◆ Problem to solve: Write out every line below with no difference at all.

◆ Stored data:
compound & system & functional & remark & ¹⁷O quadrupole coupling C_Q (eQV_zz/h) [MHz] & quadrupole asymmetry parameter η \\
\hline
amorphous InGaZnO4 of low density (5.53 g/cm³) & O atom (bonded to 2 Ga and 1 Zn; 3.27 Å from the defect) at an O vacancy (charge +2; the missing O was bonded to 1 In and 2 Ga; nearest metals In at 2.1 Å, Ga at 2.6 Å, Ga at 2.6 Å, In at 3.3 Å and Zn at 3.4 Å) & r2SCAN & such values missed their lab check; a learned potential made the glass & 6.06 & 0.14 \\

◆ Task result:
compound & system & functional & remark & ¹⁷O quadrupole coupling C_Q (eQV_zz/h) [MHz] & quadrupole asymmetry parameter η \\
\hline
amorphous InGaZnO4 of low density (5.53 g/cm³) & O atom (bonded to 2 Ga and 1 Zn; 3.27 Å from the defect) at an O vacancy (charge +2; the missing O was bonded to 1 In and 2 Ga; nearest metals In at 2.1 Å, Ga at 2.6 Å, Ga at 2.6 Å, In at 3.3 Å and Zn at 3.4 Å) & r2SCAN & such values missed their lab check; a learned potential made the glass & 6.06 & 0.14 \\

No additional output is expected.